* [EXERCISE DETAILS]: Return exactly those lines of the material below that fall between the line holding "When Zn2SeTe (space" and the line holding "unsure | 2.99 |", inclusive.

━━━ INFORMATION GIVEN

DFT results

Calculations on I41/amd YSi2(001) on Fm-3m SrO(100), fit 2 with r2SCAN+rVV10 yield a shortest distance across of 1.79 Å and an interface dipole of 2.97 eV. With r2SCAN+rVV10, we obtain for hexagonal Pm(0001) grown on α-Li₂O(111) a shortest distance across of 2.38 Å and an interface dipole of 2.74 eV. With r2SCAN+rVV10, we obtain for cubic MgAg(110) grown on orthorhombic AlGaN₂(010) [wurtzite (10-10)], coincidence cell 3 a shortest distance across of 2.12 Å and an interface dipole of -0.676 eV. Calculations on cubic LaPt₂(111) grown on α-CaF₂(111), coincidence cell 3 with r2SCAN+rVV10 yield a shortest distance across of 2.51 Å and an interface dipole of 0.922 eV. Calculations on α-Li₂O(111) grown on trigonal SiO₂(10-10) with r2SCAN+rVV10 yield a shortest distance across of 1.61 Å. Calculations on hexagonal Hf(0001) grown on t-ZrO₂(101) with r2SCAN+rVV10 yield a shortest distance across of 2.09 Å and an interface dipole of 1.07 eV. Calculations on cubic SrTiO₃(100) grown on sulvanite-type Cu₃VSe₄(100) with r2SCAN+rVV10 yield a shortest distance across of 1.82 Å. Calculations on tetragonal TiAl(001) grown on hexagonal ZnO(10-10) with r2SCAN+rVV10 yield a shortest distance across of 1.93 Å and an interface dipole of 0.317 eV. With r2SCAN+rVV10, we obtain for tetragonal Ti₅Se₄(110) grown on tetragonal CaO₂(001) a shortest distance across of 1.67 Å and an interface dipole of -0.524 eV. With r2SCAN+rVV10, we obtain for cubic VN(100) grown on B1 MgO(100), coincidence cell 2 a shortest distance across of 2.54 Å and an interface dipole of 0.524 eV. Calculations on MAX-phase Ti₂GaN(0001) grown on 4H SiC(0001)A, coincidence cell 2 with r2SCAN+rVV10 yield a shortest distance across of 2.19 Å. With r2SCAN+rVV10, we obtain for hexagonal close-packed Lu(0001) grown on 4H SiC(0001)A a shortest distance across of 2.26 Å and an interface dipole of -0.185 eV. Calculations on Fm-3m VH2(111) on Fm-3m MgO(100) with r2SCAN+rVV10 yield a shortest distance across of 2.28 Å and an interface dipole of 0.838 eV. Calculations on P63/mmc Ti(0001) on Fm-3m BaF2(111) with r2SCAN+rVV10 yield a shortest distance across of 2.13 Å and an interface dipole of 3.18 eV. With r2SCAN+rVV10, we obtain for rhombohedral PdCoO₂(01-12) grown on 2H delafossite AgAlO₂(10-10) a shortest distance across of 1.84 Å and an interface dipole of 0.211 eV. Calculations on Pm-3m AuZn(110) on P21/m HfSe3(001) with r2SCAN+rVV10 yield a shortest distance across of 2.55 Å and an interface dipole of -0.0865 eV.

First-principles data

With HSE06, we obtain for β-mercury(II) chromate a calculated minimum direct band gap of 2.73 eV. Calculations on Cs3BiF6 in No. 225 with HSE06 yield a calculated minimum direct band gap of 6.06 eV. With HSE06, we obtain for LiFeS2 in I-42d a calculated minimum direct band gap of 2.72 eV. With HSE06, we obtain for Li2CdHfS4 in No. 31 a calculated minimum direct band gap of 3.95 eV.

First-principles data

| Formula | System | Functional | Remark | Result |
|---|---|---|---|---|
| gaseous BCl2 | name: boron dichloride | ωB97X-D3(BJ) | - | harmonic frequency 1 of 3 (lowest to highest) 284 cm-1; harmonic frequency 2 of 3 (lowest to highest) 712 cm-1; harmonic frequency 3 of 3 (lowest to highest) 1008 cm-1 |
| amorphous SiO2 with 4.1 OH/nm² | band of the bend of OH bonded to Si (mixed with the Si-O stretch of OH bonded to Si; motion of the slab's own bonds; the higher in wavenumber of 2 such; 2 modes per cell) at the reacting site before the step O-H* + O-SiCl3* → (O)2SiCl2* + HCl (earlier: SiCl4 binds at O-H and loses Cl as HCl), simulation cell of 1.5 nm² | GGA-PBEsol | such values missed their lab check in r2SCAN+rVV10; one small patch, and a learned potential made the glass | mean harmonic wavenumber weighted by IR intensity 1034 cm-1 |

Calculated properties

According to RPBE//r2SCAN+rVV10, the reaction O(surface) + 1/2 S2(g) → S(surface) + 1/2 O2(g) on initially bare (-111) surface of monoclinic HfO2 with sulfur replacing 0.8 oxygen atoms per square nanometer (in-plane supercell area: 1.31 nm2) (remark: not checked against measurements) has an average reaction energy from zero to this coverage of 1.34 eV.

According to r2SCAN+rVV10, the reaction HCl(g) → HCl(surface, split or whole) on HCl-treated ZnO(10-10) (wurtzite, bare before treatment, 1.5 molecules adsorbed per nm²) (in-plane supercell area: 1.34 nm2) (remark: not checked against measurements) has an average reaction energy from zero to this coverage of -2.34 eV and an incremental reaction energy, averaged from 0.7 per nm² up to this coverage of -2.47 eV.

According to HSE06//r2SCAN+rVV10, the reaction HCl(g) → HCl(surface, split or whole) on hydroxylated α-Al2O3(0001) at 15.3 bridging OH per 100 Å² after adsorbing 2.9 HCl per 100 Å² (in-plane supercell area: 1.37 nm2) (remark: not checked against measurements) has an average reaction energy from zero to this coverage of -0.55 eV and an incremental reaction energy, averaged from 1.5 per nm² up to this coverage of -0.40 eV.

At the rev-vdW-DF2//r2SCAN+rVV10 level, the reaction NH3(g) → N(surface) + 3/2 H2(g) on initially bare Al(110), after adsorbing 13.3 N per nm² (0.90 nm² cell) (remark: r2SCAN+rVV10 missed its lab check; a rebuilt layer, which a real surface needn't reach) shows an average reaction energy from zero to this coverage of -1.35 eV.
compound; space group; functional; average QTAIM atomic volume of Rb [Å^3]; average QTAIM atomic volume of Tl [Å^3]; average QTAIM atomic volume of Ru [Å^3]; average QTAIM atomic volume of Cl [Å^3]
Rb2TlRuCl6; I4/m; r²SCAN+rVV10; 29.9; 28.5; 13.5; 31.2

Computed values

When Zn2SeTe (space group P3m1) is calculated with DFT-PBE, the elastic Debye temperature is 236.8 K. We ran DFT-PBEsol on Pb2SnTiO6 (space group P4/mmm) and found that its lattice constant a is 4.010 Å, its lattice constant c is 7.967 Å, its density is 8.774 g/cm³, its mean distance to the nearest neighbour is 2.131 Å, its shortest distance from Pb to its first shell of neighbours is 2.769 Å and its longest distance from Pb to its first shell of neighbours is 2.884 Å. We ran DFT-PBE on fluorite-type PtIn2 (remark: without LO-TO splitting) and found that its highest zone-center phonon is 132 cm-1. When Bi2O2Te (space group I4/mmm, No. 139) is calculated with DFT-r2SCAN (remark: doubtful: the gap is so narrow that the bands may be crossed or inverted), the theoretical smallest direct gap is 1.410 eV.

Bi substitutional at the W site of freestanding single-layer 2H-WS<sub>2</sub> by HSE06 (remark: such values missed their lab check) -> donor level (0/+1) above E<sub>v</sub> 0.18 eV, donor level (0/+1) below E<sub>c</sub> 2.18 eV, (+1/0) charge transition level relative to the vacuum level -5.94 eV, acceptor level (-1/0) above E<sub>v</sub> 1.15 eV, acceptor level (-1/0) below E<sub>c</sub> 1.21 eV, (0/-1) charge transition level relative to the vacuum level -4.96 eV
interstitial O in amorphous In-Ga oxide (In:Ga = 3:1), at a site where it rests at charge 0 as a peroxide ion, with O bonded to Ga at 2.03 Å, Ga at 2.03 Å, In at 2.22 Å, and O bonded to In at 2.25 Å, In at 2.29 Å by HSE06 (remark: a learned potential made the glass; not checked against measurements, and a related check on crystals missed; one site in one model) -> transition level (-2/0) above E<sub>v</sub> 1.57 eV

Simulation summary

| crystal | case | method | remark | minimum energy thermochemically required for the reaction at 0 K [eV] |
|---|---|---|---|---|
| the gas-phase dissociative electron attachment e⁻ + AuMe(N2) → AuMe⁻ + N2 | - | ωB97M-V//ωB97X-D3(BJ) | not checked against measurements | 0.04 |
| loss of O⁻ from FeOBr on gas-phase electron attachment to leave neutral FeBr | - | ωB97M-V//ωB97X-D3(BJ) | not checked against measurements; unsure, as CCSD(T) disagrees; a ground state's spin is unsure | 2.99 |
| gas-phase dissociative electron attachment e⁻ + MeCH=NH → HCNH + CH3⁻ | parent molecule: ethanimine | CCSD(T)//ωB97X-D3(BJ) | not checked against measurements | 3.74 |
| gas-phase ion-pair formation e⁻ + SiH2(SiMe3) → SiH(SiMe3)⁺ + H⁻ + e⁻ | - | CCSD(T)//ωB97X-D3(BJ) | not checked against measurements | 9.94 |
| reaction RhCl3(g) + e⁻ → RhCl2⁻(g) + Cl(g) | - | B2GP-PLYP-D3(BJ)//ωB97X-D3(BJ) | not checked against measurements; a ground state's spin is unsure | -1.22 |
| the gas-phase dissociative ionization e⁻ + SnH → Sn + H⁺ + 2 e⁻ | - | CCSD(T)//ωB97X-D3(BJ) | not checked against measurements; an atom's spin-orbit lowering may be too small | 16.12 |
| loss of Cl⁻ from PtCl2(CO) on gas-phase electron attachment to leave neutral PtCl(CO) | - | CCSD(T)//ωB97X-D3(BJ) | not checked against measurements | -0.98 |
| gas-phase dissociative electron attachment e⁻ + Si(nPr)Cl3 → Si(nPr)Cl2⁻ + Cl | - | B2GP-PLYP-D3(BJ)//ωB97X-D3(BJ) | not checked against measurements | 2.60 |
| gas-phase dissociative ionization e⁻ + YCl2(SMe) → YCl2⁺ + SMe + 2 e⁻ | - | PBE0-D3(BJ)//ωB97X-D3(BJ) | not checked against measurements | 10.26 |
| gas-phase dissociative electron attachment e⁻ + SiMe2(iPr) → SiMe2⁻ + iPr | - | B2GP-PLYP-D3(BJ)//ωB97X-D3(BJ) | not checked against measurements | 1.96 |
| I-atom loss on electron ionization of gaseous C2F3I (products: C2F3⁺ + I + 2 e⁻) | parent molecule: trifluoroiodoethylene | CCSD(T)//ωB97X-D3(BJ) | a ground state's spin is unsure | 12.97 |
| electron-attachment-induced NH3 loss from gas-phase Ni(CO)2(NH3) giving Ni(CO)2⁻ | - | PBE0-D3(BJ)//ωB97X-D3(BJ) | not checked against measurements; the double hybrid and the other functionals disagree | 0.26 |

{"formula": "ordered Cs0.5Rb2.5AuC4N4", "sg": "P1, #1", "xc": "HSE", "remark": "doubtful: the cell and its end members may not have kept one structure", "energy of mixing from Cs3AuC4N4 and Rb3AuC4N4 in the R3c structure [meV/atom]": 1.156}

First-principles data

We ran vdW-DF-cx on Th3Se3H3IBr2 [Cm] (remark: doubtful: it includes the strain energy of another functional's geometry) and found that its E_form is -1.48 eV atom⁻¹.

We ran PET-OMat-S (machine-learned potential) on Hf2V3Pt [R-3m] and found that its E_form is -0.45 eV atom⁻¹.

When BaSr2In4O9 [R32] is calculated with PBEsol, the E_form is -2.06 eV atom⁻¹.

We ran PBEsol on Y2Cu3Al [Cm] and found that its E_form is -0.32 eV atom⁻¹.

We ran r2SCAN+D3(BJ) on GaN [P4_2/mnm] (remark: doubtful: it includes the strain energy of another functional's geometry) and found that its E_form is -0.59 eV atom⁻¹. Measurements on GaN (P63mc) find a formation enthalpy of -37.7 kcal/mol, or -0.817 eV/atom (N2 equilibrium pressure).

When RbCsSc2Te4 [P-6m2] is calculated with LDA, the E_form is -1.32 eV atom⁻¹.

We ran BLYP on Sr2PtPd3 [R-3m] (remark: doubtful: it includes the strain energy of another functional's geometry) and found that its E_form is -0.78 eV atom⁻¹.

We ran r2SCAN on RuPdGa2 [Fm-3m] and found that its E_form is -0.45 eV atom⁻¹.

We ran LDA on Sr2AuO2Br [R-3m] (remark: doubtful: it includes the strain energy of another functional's geometry) and found that its E_form is -2.27 eV atom⁻¹.

When Ga3AlN3P [R3m] is calculated with optB88-vdW (remark: doubtful: it includes the strain energy of another functional's geometry), the E_form is -0.57 eV atom⁻¹.

We ran r2SCAN+D3(BJ) on Cd2Al2S2Se3 [P-3m1] and found that its E_form is -0.94 eV atom⁻¹.

We ran PBEsol on GePbN2O [Cm] and found that its E_form is 0.06 eV atom⁻¹.

When half-Heusler ScRhTe is calculated with RPA@r2SCAN, the E_form is -1.13 eV atom⁻¹.

We ran LDA on CoCrN2 [P6_3mc] (remark: doubtful: it includes the strain energy of another functional's geometry) and found that its E_form is -0.73 eV atom⁻¹.

When TiTaPd2Si2 [Amm2] is calculated with PBEsol, the E_form is -0.44 eV atom⁻¹.

We ran PET-OMAD-S (machine-learned potential) on ScZr2PdCu2Al3 [Amm2] and found that its E_form is -0.57 eV atom⁻¹.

━━━━━━

* [TASK OUTPUT]:
When Zn2SeTe (space group P3m1) is calculated with DFT-PBE, the elastic Debye temperature is 236.8 K. We ran DFT-PBEsol on Pb2SnTiO6 (space group P4/mmm) and found that its lattice constant a is 4.010 Å, its lattice constant c is 7.967 Å, its density is 8.774 g/cm³, its mean distance to the nearest neighbour is 2.131 Å, its shortest distance from Pb to its first shell of neighbours is 2.769 Å and its longest distance from Pb to its first shell of neighbours is 2.884 Å. We ran DFT-PBE on fluorite-type PtIn2 (remark: without LO-TO splitting) and found that its highest zone-center phonon is 132 cm-1. When Bi2O2Te (space group I4/mmm, No. 139) is calculated with DFT-r2SCAN (remark: doubtful: the gap is so narrow that the bands may be crossed or inverted), the theoretical smallest direct gap is 1.410 eV.

Bi substitutional at the W site of freestanding single-layer 2H-WS<sub>2</sub> by HSE06 (remark: such values missed their lab check) -> donor level (0/+1) above E<sub>v</sub> 0.18 eV, donor level (0/+1) below E<sub>c</sub> 2.18 eV, (+1/0) charge transition level relative to the vacuum level -5.94 eV, acceptor level (-1/0) above E<sub>v</sub> 1.15 eV, acceptor level (-1/0) below E<sub>c</sub> 1.21 eV, (0/-1) charge transition level relative to the vacuum level -4.96 eV
interstitial O in amorphous In-Ga oxide (In:Ga = 3:1), at a site where it rests at charge 0 as a peroxide ion, with O bonded to Ga at 2.03 Å, Ga at 2.03 Å, In at 2.22 Å, and O bonded to In at 2.25 Å, In at 2.29 Å by HSE06 (remark: a learned potential made the glass; not checked against measurements, and a related check on crystals missed; one site in one model) -> transition level (-2/0) above E<sub>v</sub> 1.57 eV

Simulation summary

| crystal | case | method | remark | minimum energy thermochemically required for the reaction at 0 K [eV] |
|---|---|---|---|---|
| the gas-phase dissociative electron attachment e⁻ + AuMe(N2) → AuMe⁻ + N2 | - | ωB97M-V//ωB97X-D3(BJ) | not checked against measurements | 0.04 |
| loss of O⁻ from FeOBr on gas-phase electron attachment to leave neutral FeBr | - | ωB97M-V//ωB97X-D3(BJ) | not checked against measurements; unsure, as CCSD(T) disagrees; a ground state's spin is unsure | 2.99 |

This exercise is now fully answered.